Can you quote, word for word, every line from the first line of the records below through the line containing "With HSE06 hybrid DFT, we obtain for a", and nothing else?

--- EXERCISE INPUTS Enclosed Below ---

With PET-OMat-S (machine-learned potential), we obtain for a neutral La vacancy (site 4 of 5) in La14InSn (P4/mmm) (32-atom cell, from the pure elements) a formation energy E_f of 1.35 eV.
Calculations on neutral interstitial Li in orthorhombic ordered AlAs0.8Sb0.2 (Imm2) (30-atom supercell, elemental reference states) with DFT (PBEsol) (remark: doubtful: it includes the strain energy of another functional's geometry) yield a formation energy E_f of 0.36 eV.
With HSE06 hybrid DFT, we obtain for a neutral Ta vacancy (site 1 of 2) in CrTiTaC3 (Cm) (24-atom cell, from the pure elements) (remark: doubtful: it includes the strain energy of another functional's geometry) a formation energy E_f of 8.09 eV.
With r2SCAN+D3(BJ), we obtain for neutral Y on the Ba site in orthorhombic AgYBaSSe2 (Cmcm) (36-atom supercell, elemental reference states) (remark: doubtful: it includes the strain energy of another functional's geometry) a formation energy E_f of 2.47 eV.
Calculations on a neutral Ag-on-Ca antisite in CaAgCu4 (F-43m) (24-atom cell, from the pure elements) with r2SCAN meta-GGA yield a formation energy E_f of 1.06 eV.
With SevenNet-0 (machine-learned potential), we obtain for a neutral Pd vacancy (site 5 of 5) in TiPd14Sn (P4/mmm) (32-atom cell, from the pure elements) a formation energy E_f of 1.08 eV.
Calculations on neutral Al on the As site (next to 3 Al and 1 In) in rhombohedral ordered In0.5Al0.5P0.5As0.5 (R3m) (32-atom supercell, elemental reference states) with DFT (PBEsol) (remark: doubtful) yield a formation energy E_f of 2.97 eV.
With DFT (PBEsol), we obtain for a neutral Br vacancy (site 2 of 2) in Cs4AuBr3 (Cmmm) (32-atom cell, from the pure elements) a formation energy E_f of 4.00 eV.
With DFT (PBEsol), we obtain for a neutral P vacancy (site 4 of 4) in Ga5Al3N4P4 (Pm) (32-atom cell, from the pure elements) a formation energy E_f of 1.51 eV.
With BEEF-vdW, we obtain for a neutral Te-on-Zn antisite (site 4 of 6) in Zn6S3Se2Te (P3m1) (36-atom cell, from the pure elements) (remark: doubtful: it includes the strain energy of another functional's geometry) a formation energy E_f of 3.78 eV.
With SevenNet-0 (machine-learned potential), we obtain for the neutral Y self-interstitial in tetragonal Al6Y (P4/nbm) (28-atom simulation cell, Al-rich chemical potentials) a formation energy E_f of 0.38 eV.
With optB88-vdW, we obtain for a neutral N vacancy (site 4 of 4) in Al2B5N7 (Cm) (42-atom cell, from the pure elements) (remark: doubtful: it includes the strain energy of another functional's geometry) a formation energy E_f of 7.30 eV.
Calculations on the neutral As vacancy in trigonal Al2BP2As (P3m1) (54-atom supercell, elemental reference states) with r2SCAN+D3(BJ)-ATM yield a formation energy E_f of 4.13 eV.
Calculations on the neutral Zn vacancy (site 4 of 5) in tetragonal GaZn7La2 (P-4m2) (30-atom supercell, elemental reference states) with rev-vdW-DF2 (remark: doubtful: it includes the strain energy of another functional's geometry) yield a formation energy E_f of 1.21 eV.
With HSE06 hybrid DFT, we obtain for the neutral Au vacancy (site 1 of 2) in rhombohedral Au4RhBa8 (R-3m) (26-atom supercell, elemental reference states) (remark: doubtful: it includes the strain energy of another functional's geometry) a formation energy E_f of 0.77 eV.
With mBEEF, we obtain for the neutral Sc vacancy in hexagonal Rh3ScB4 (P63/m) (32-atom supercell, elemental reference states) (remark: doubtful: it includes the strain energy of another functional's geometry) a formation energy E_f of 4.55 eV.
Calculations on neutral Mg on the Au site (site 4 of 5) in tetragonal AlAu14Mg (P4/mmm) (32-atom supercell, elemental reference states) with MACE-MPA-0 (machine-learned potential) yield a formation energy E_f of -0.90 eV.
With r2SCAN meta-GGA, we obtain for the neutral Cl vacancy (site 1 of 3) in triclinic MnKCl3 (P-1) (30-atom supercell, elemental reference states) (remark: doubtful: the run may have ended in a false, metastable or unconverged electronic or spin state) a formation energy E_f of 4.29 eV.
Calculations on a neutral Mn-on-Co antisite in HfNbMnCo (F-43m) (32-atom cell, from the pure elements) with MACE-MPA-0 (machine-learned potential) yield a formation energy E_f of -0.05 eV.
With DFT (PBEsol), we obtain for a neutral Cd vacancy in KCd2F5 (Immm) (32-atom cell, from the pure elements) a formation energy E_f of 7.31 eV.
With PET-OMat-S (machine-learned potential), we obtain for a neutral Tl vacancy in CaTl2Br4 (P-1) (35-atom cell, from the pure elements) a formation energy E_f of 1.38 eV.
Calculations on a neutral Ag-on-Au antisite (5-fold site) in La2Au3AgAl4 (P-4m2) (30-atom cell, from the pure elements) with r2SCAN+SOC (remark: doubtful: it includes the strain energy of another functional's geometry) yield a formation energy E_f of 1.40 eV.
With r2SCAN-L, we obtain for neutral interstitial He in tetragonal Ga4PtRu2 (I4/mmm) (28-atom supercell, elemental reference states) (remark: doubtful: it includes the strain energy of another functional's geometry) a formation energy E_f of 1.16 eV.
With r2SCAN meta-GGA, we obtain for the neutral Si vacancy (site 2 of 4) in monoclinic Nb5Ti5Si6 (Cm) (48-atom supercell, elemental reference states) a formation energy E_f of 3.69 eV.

--- End of Enclosed EXERCISE INPUTS ---

§ **SOLUTION FOR THIS PROBLEM**
With PET-OMat-S (machine-learned potential), we obtain for a neutral La vacancy (site 4 of 5) in La14InSn (P4/mmm) (32-atom cell, from the pure elements) a formation energy E_f of 1.35 eV.
Calculations on neutral interstitial Li in orthorhombic ordered AlAs0.8Sb0.2 (Imm2) (30-atom supercell, elemental reference states) with DFT (PBEsol) (remark: doubtful: it includes the strain energy of another functional's geometry) yield a formation energy E_f of 0.36 eV.
With HSE06 hybrid DFT, we obtain for a neutral Ta vacancy (site 1 of 2) in CrTiTaC3 (Cm) (24-atom cell, from the pure elements) (remark: doubtful: it includes the strain energy of another functional's geometry) a formation energy E_f of 8.09 eV.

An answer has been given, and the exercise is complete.